• [Task objective]
Write out, word for word, the first line of the data below and every line after it through the one containing "[r²SCAN] Ta3 Te4(0001)".

• [Information supplied]
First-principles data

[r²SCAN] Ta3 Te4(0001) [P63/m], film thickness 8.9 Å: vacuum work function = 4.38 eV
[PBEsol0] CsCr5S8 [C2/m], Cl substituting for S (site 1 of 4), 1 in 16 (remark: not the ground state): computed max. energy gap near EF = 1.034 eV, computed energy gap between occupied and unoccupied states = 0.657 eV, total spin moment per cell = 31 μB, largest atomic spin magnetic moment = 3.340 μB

• [Response area]
First-principles data

[r²SCAN] Ta3 Te4(0001) [P63/m], film thickness 8.9 Å: vacuum work function = 4.38 eV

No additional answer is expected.